**WHAT THE TASK REQUIRES:**
Among the records that follow, set down only the lines from the one containing "Q: What does PBEsol" to the one containing "A: The magnetic", both included, exactly.

[Collected data entries]
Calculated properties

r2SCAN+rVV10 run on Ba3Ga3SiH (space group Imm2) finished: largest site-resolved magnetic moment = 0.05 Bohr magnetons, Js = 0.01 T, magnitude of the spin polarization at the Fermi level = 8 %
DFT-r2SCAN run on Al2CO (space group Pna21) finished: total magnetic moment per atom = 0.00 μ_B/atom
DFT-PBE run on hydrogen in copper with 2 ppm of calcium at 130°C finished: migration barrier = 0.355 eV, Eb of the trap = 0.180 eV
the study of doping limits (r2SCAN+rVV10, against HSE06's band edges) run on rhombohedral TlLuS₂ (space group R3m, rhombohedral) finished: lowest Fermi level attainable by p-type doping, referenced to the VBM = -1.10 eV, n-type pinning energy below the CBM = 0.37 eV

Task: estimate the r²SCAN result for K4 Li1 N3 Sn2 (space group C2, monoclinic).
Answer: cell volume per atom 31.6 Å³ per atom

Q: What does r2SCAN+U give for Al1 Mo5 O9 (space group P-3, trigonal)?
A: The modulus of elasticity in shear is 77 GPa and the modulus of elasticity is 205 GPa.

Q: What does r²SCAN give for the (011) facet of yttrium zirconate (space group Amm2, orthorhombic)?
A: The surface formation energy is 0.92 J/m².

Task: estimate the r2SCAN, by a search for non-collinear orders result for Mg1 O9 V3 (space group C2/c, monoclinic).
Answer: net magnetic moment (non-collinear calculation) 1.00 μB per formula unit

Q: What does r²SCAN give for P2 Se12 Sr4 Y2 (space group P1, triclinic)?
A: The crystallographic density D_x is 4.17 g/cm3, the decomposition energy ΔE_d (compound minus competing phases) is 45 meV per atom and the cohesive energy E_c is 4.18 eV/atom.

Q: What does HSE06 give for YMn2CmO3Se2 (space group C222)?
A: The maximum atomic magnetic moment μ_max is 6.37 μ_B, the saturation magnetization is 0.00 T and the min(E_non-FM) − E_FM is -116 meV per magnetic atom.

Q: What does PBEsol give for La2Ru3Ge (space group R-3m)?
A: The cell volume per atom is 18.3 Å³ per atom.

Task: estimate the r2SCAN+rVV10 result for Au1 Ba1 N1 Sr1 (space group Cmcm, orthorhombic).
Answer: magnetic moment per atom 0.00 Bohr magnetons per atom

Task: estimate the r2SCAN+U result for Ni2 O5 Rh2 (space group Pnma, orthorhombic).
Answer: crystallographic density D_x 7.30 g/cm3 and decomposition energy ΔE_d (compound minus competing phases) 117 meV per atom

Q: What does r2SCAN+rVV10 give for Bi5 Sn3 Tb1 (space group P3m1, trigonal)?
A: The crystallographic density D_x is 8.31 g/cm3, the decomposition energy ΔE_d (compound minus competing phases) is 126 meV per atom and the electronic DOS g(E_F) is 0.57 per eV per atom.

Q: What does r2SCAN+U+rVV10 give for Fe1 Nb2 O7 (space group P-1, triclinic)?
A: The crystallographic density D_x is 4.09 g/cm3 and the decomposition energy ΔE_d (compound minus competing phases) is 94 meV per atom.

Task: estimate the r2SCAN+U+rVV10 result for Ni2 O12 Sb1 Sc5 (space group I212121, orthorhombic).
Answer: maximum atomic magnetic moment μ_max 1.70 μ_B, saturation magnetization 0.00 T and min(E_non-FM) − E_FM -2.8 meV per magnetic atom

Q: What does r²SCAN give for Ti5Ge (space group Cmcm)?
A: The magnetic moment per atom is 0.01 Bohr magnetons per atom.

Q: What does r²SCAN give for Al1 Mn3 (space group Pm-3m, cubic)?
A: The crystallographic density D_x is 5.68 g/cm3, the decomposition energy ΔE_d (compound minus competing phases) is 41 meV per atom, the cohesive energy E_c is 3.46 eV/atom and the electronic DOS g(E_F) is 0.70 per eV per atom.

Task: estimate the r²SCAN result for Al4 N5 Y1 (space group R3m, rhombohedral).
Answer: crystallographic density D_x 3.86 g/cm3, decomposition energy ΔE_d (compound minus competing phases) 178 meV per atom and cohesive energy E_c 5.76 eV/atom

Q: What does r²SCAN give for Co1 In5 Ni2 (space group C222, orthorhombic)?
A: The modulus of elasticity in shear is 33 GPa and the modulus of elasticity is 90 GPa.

**SOLUTION TO THIS EXERCISE:**
Q: What does PBEsol give for La2Ru3Ge (space group R-3m)?
A: The cell volume per atom is 18.3 Å³ per atom.

Task: estimate the r2SCAN+rVV10 result for Au1 Ba1 N1 Sr1 (space group Cmcm, orthorhombic).
Answer: magnetic moment per atom 0.00 Bohr magnetons per atom

Task: estimate the r2SCAN+U result for Ni2 O5 Rh2 (space group Pnma, orthorhombic).
Answer: crystallographic density D_x 7.30 g/cm3 and decomposition energy ΔE_d (compound minus competing phases) 117 meV per atom

Q: What does r2SCAN+rVV10 give for Bi5 Sn3 Tb1 (space group P3m1, trigonal)?
A: The crystallographic density D_x is 8.31 g/cm3, the decomposition energy ΔE_d (compound minus competing phases) is 126 meV per atom and the electronic DOS g(E_F) is 0.57 per eV per atom.

Q: What does r2SCAN+U+rVV10 give for Fe1 Nb2 O7 (space group P-1, triclinic)?
A: The crystallographic density D_x is 4.09 g/cm3 and the decomposition energy ΔE_d (compound minus competing phases) is 94 meV per atom.

Task: estimate the r2SCAN+U+rVV10 result for Ni2 O12 Sb1 Sc5 (space group I212121, orthorhombic).
Answer: maximum atomic magnetic moment μ_max 1.70 μ_B, saturation magnetization 0.00 T and min(E_non-FM) − E_FM -2.8 meV per magnetic atom

Q: What does r²SCAN give for Ti5Ge (space group Cmcm)?
A: The magnetic moment per atom is 0.01 Bohr magnetons per atom.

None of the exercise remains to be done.